WHAT THE EXERCISE ASKS: In the records below, find the line containing "La2MnPd3P4 (P-4m2); HISS" and restate it and all lines after it exactly, through the last line.

INFORMATION GIVEN:
Calculations on the aqueous oxidation of the Ga-Sb bond of Ga(OH)2(H2O)-SbH2 (a cluster model of GaSb) by H2O2 (3 further explicit waters, etchant at 1 mol/L, multistep oxidation) with LC-ωPBE-D3(BJ)/SMD//B3LYP-D4 (remark: this method missed its lab check; includes the metal's uptake of water; the metal may hold too few waters) yield a ΔG(separated reactants → reactant complex) at 25 °C of 0.0 kJ/mol, a first transition-state free energy with respect to infinitely separated reactants (gallium–oxygen bond formation and hydrogen transfer, 25 °C) of 68.1 kJ/mol, a G(intermediate) − G(separated reactants) at 25 °C (bond intact, new non-aqua ligand on the metal) of 3.5 kJ/mol, a Gibbs energy of the second transition state relative to the separated reactants (Ga-O forms, Sb-O forms, Ga-Sb breaks and O-O breaks, 25 °C) of 131.2 kJ/mol and a G(product complex) − G(separated reactants) at 25 °C of -347.9 kJ/mol.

C9H7P3 (P-1), +2% biaxial strain in the (001) plane; r²SCAN+D3(BJ); atomic volume: 13.4 A^3/atom
cesium potassium vanadium bromide Cs2KVBr6 (Fm-3m), spin-polarized, FM; DFT-PBEsol; atomic volume: 34.8 A^3/atom
intermetallic Au4Cu3 (I4/mmm); HISS (remark: doubtful: it relaxed to a cell whose proportions differ from the given one's by over 8%); atomic volume: 15.2 A^3/atom
intermetallic Ta2MnPt9 (P4/mmm); BEEF-vdW; atomic volume: 16.0 A^3/atom
AuSnSb (P4222); PET-MAD-S 1.6 (machine-learned potential); atomic volume: 26.0 A^3/atom
intermetallic Sc2RuPd (Fm-3m); LAK; atomic volume: 17.8 A^3/atom
ordered ZnS0.5Se0.5 (Cm), ε_[100] = -0.5%, uniaxial; DFT-r2SCAN; atomic volume: 21.1 A^3/atom
Hf6GeAs2 (P-6); DFT-PBEsol; atomic volume: 18.7 A^3/atom
intermetallic MnFe3PtNi (Pmm2), under an applied pressure of 2.5 GPa; DFT-PBEsol (remark: doubtful); atomic volume: 11.5 A^3/atom
Mg6SSeTe4 (P3m1); DFT-HSE06; atomic volume: 30.4 A^3/atom
magnesium tin sulfide Mg2SnS4 (I-42m); SG4; atomic volume: 24.8 A^3/atom
In2GaAlN4 (Imm2), +2% biaxial strain in the (001) plane; DFT-HSE06; atomic volume: 13.4 A^3/atom
SnGe4Si7 (P3m1), +3% biaxial strain in the (0001) plane; vdW-DF2; atomic volume: 25.3 A^3/atom
intermetallic Ni2AgCu5 (C2/m), under biaxial strain of +2% in the (010) plane; DFT-PBEsol; atomic volume: 12.0 A^3/atom
intermetallic Ag2Al (Pmmn), under biaxial strain of -1.5% in the (001) plane; DFT (LDA); atomic volume: 15.5 A^3/atom
Zr4PSe5 (C2/m), under biaxial strain of +1.6% in the (001) plane; PET-OMat-S (machine-learned potential); atomic volume: 23.8 A^3/atom
intermetallic ScNi3Ga2 (P6_3/mmc), ε_[0001] = -2%, uniaxial; PET-OMat-S (machine-learned potential); atomic volume: 13.6 A^3/atom
YLuH2O2S2 (Pm); DFT-HSE06; atomic volume: 15.1 A^3/atom
molybdenum manganese arsenide MoMnAs (P4/nmm), ε_[100] = +3%, uniaxial; DFT-PBEsol; atomic volume: 15.1 A^3/atom
lanthanum yttrium oxide La7YO12 (Pm), under an applied pressure of 3 GPa; PET-OMAD-S (machine-learned potential); atomic volume: 14.9 A^3/atom
Y4PdAu2Zn (R-3m), -1% uniaxial strain along [11-20]; PET-OMat-S (machine-learned potential); atomic volume: 22.8 A^3/atom
hafnium nickel germanide Hf3Ni4Ge4 (Immm); vdW-DF3-opt1; atomic volume: 14.5 A^3/atom
Cu4KRbCl4I2 (Pm), under biaxial strain of +4.5% in the (100) plane; PET-OMat-S (machine-learned potential); atomic volume: 28.3 A^3/atom
HfAgBaNaS4 (P-42c); DFT-PBEsol; atomic volume: 24.9 A^3/atom
ordered InTe0.5Se0.5 (Fmmm), under biaxial strain of -0.75% in the (010) plane; MACE-MPA-0 (machine-learned potential); atomic volume: 31.7 A^3/atom
La2MnPd3P4 (P-4m2); HISS (remark: not the ground state; doubtful); atomic volume: 18.2 A^3/atom
scandium titanium nitride Sc2Ti3N4 (P-3m1), under biaxial strain of -1% in the (0001) plane; DFT-PBEsol; atomic volume: 10.8 A^3/atom
lead tin sulfide PbSn4S5 (R-3m); DFT-r2SCAN; atomic volume: 24.9 A^3/atom
Zr3Si5C6Ge2 (P3m1); r²SCAN+rVV10; atomic volume: 14.2 A^3/atom
MnCo (Pm-3m), +1.5% uniaxial strain along [001]; MACE-MPA-0 (machine-learned potential); atomic volume: 11.9 A^3/atom
Ca2HfO4 (I4/mmm); DFT-r2SCAN; atomic volume: 14.1 A^3/atom
TaP (I41md); SCAN; atomic volume: 15.5 A^3/atom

RESULT BELOW:
La2MnPd3P4 (P-4m2); HISS (remark: not the ground state; doubtful); atomic volume: 18.2 A^3/atom
scandium titanium nitride Sc2Ti3N4 (P-3m1), under biaxial strain of -1% in the (0001) plane; DFT-PBEsol; atomic volume: 10.8 A^3/atom
lead tin sulfide PbSn4S5 (R-3m); DFT-r2SCAN; atomic volume: 24.9 A^3/atom
Zr3Si5C6Ge2 (P3m1); r²SCAN+rVV10; atomic volume: 14.2 A^3/atom
MnCo (Pm-3m), +1.5% uniaxial strain along [001]; MACE-MPA-0 (machine-learned potential); atomic volume: 11.9 A^3/atom
Ca2HfO4 (I4/mmm); DFT-r2SCAN; atomic volume: 14.1 A^3/atom
TaP (I41md); SCAN; atomic volume: 15.5 A^3/atom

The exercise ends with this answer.